— YOUR GOAL —
Would you output the entries below only from the line containing "Calculations on the reaction Ti-O" through the line containing "of 4.85 eV.", exactly as they stand and with both ends included?

* * *

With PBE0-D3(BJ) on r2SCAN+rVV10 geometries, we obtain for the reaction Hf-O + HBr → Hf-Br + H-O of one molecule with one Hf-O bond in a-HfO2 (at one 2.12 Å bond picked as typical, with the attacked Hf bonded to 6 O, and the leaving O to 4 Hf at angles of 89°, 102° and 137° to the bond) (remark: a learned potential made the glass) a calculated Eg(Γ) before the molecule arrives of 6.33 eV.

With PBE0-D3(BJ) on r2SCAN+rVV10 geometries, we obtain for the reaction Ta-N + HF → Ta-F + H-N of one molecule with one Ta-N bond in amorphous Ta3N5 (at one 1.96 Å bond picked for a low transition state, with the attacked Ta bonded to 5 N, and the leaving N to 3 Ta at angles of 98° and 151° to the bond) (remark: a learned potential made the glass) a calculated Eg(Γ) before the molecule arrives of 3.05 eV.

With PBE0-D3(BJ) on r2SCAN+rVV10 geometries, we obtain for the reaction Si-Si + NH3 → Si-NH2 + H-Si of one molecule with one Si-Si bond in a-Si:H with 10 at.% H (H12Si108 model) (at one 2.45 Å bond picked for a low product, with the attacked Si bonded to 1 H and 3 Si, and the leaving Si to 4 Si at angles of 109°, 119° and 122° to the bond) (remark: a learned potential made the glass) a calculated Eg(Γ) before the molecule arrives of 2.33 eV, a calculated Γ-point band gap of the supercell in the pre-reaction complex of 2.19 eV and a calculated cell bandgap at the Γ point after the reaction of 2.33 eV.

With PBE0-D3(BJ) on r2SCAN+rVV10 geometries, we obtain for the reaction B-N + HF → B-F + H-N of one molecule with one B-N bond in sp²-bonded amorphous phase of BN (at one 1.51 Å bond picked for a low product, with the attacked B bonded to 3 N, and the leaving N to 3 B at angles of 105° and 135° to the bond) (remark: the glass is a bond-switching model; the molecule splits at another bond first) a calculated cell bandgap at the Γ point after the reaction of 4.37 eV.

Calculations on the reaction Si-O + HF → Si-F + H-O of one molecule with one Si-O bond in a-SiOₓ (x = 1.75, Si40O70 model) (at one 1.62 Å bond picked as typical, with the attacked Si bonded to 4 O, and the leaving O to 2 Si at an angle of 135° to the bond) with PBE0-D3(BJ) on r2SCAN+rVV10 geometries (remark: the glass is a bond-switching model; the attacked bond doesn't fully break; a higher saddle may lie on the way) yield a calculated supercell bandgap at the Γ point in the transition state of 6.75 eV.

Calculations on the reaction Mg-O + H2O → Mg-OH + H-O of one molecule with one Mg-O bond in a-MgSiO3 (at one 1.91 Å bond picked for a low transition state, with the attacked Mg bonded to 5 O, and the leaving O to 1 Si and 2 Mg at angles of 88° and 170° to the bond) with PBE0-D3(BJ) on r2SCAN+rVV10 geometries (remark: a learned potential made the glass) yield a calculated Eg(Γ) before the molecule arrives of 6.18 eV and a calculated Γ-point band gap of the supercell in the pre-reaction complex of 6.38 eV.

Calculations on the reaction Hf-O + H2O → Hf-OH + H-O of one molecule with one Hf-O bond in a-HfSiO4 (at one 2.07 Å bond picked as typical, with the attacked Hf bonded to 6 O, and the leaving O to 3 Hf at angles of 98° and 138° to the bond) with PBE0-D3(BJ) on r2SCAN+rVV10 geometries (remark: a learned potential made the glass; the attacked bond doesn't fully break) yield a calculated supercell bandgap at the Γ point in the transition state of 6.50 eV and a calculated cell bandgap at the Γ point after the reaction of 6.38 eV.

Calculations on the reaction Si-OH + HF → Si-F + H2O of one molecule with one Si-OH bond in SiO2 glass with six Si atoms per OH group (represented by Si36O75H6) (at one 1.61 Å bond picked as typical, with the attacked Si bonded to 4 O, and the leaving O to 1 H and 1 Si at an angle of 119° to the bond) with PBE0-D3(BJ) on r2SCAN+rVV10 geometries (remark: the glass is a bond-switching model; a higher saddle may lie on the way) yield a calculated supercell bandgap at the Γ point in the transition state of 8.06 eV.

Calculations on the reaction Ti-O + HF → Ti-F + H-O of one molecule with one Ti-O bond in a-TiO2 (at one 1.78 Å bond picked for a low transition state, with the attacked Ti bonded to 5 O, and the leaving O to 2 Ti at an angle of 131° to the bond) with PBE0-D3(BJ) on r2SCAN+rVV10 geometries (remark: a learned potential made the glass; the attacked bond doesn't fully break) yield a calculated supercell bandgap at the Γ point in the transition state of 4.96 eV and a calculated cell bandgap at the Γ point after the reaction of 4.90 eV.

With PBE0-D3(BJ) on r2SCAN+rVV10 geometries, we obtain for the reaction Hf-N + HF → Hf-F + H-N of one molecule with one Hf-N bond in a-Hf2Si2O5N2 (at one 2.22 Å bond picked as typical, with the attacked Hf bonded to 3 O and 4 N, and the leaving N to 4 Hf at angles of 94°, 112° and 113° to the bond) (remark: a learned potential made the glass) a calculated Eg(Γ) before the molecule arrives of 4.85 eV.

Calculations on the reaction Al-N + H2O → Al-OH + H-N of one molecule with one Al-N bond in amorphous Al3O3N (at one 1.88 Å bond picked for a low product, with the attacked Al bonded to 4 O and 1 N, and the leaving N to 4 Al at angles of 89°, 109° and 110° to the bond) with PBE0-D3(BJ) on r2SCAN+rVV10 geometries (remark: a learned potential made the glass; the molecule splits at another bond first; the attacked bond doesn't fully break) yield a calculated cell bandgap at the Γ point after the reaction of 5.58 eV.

* * *

— ANSWER BOX —
Calculations on the reaction Ti-O + HF → Ti-F + H-O of one molecule with one Ti-O bond in a-TiO2 (at one 1.78 Å bond picked for a low transition state, with the attacked Ti bonded to 5 O, and the leaving O to 2 Ti at an angle of 131° to the bond) with PBE0-D3(BJ) on r2SCAN+rVV10 geometries (remark: a learned potential made the glass; the attacked bond doesn't fully break) yield a calculated supercell bandgap at the Γ point in the transition state of 4.96 eV and a calculated cell bandgap at the Γ point after the reaction of 4.90 eV.

With PBE0-D3(BJ) on r2SCAN+rVV10 geometries, we obtain for the reaction Hf-N + HF → Hf-F + H-N of one molecule with one Hf-N bond in a-Hf2Si2O5N2 (at one 2.22 Å bond picked as typical, with the attacked Hf bonded to 3 O and 4 N, and the leaving N to 4 Hf at angles of 94°, 112° and 113° to the bond) (remark: a learned potential made the glass) a calculated Eg(Γ) before the molecule arrives of 4.85 eV.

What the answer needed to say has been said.